* **Exercise objective**: Report all lines of the records that contain "recall".

### Supplied data ###

Zn<sub>0.99</sub>Mg<sub>0.01</sub>O — ML-estimated band-gap energy: 3.6 eV
Hint: YbGe3 (Pm-3m) has an ML-estimated C_44 of 51 GPa.
> what's the room-temperature ML-estimated bandgap of Ag1 As1 Hg1 O4?
2.9 eV
ML-estimated thermal conductivity k of Se1 Zn4 is 10.8 W/(m K) at RT.
Specification: ML-estimated band gap of Cu<sub>0.8</sub>V<sub>2.2</sub>F<sub>4</sub>, 3.23 eV
If I recall correctly, Nb<sub>0.98</sub>Ir<sub>0.02</sub> has an ML-estimated hardness of 0.94 GPa.
If I recall correctly, CeCl0.95F0.05O has an ML-estimated band gap E_g of 3.20 eV.
Regarding GdMg4B3O10, its ML-estimated thermal conductivity is 0.0429 W/(cm K).
The accepted ML-estimated shear modulus of LaCu2Cl7 is 11.7 GPa.
Note that the room-temperature ML-estimated E_g of Li2.3Sb0.36S0.64 is 2.3 eV.
The ML-estimated Young's modulus of C1 Hf1 In1 V1 takes the value 204 GPa.
Typical ML-estimated elastic constant C12 of Ag2 Ba1 O2: 61 GPa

###

* **Answer to this problem**:
If I recall correctly, Nb<sub>0.98</sub>Ir<sub>0.02</sub> has an ML-estimated hardness of 0.94 GPa.
If I recall correctly, CeCl0.95F0.05O has an ML-estimated band gap E_g of 3.20 eV.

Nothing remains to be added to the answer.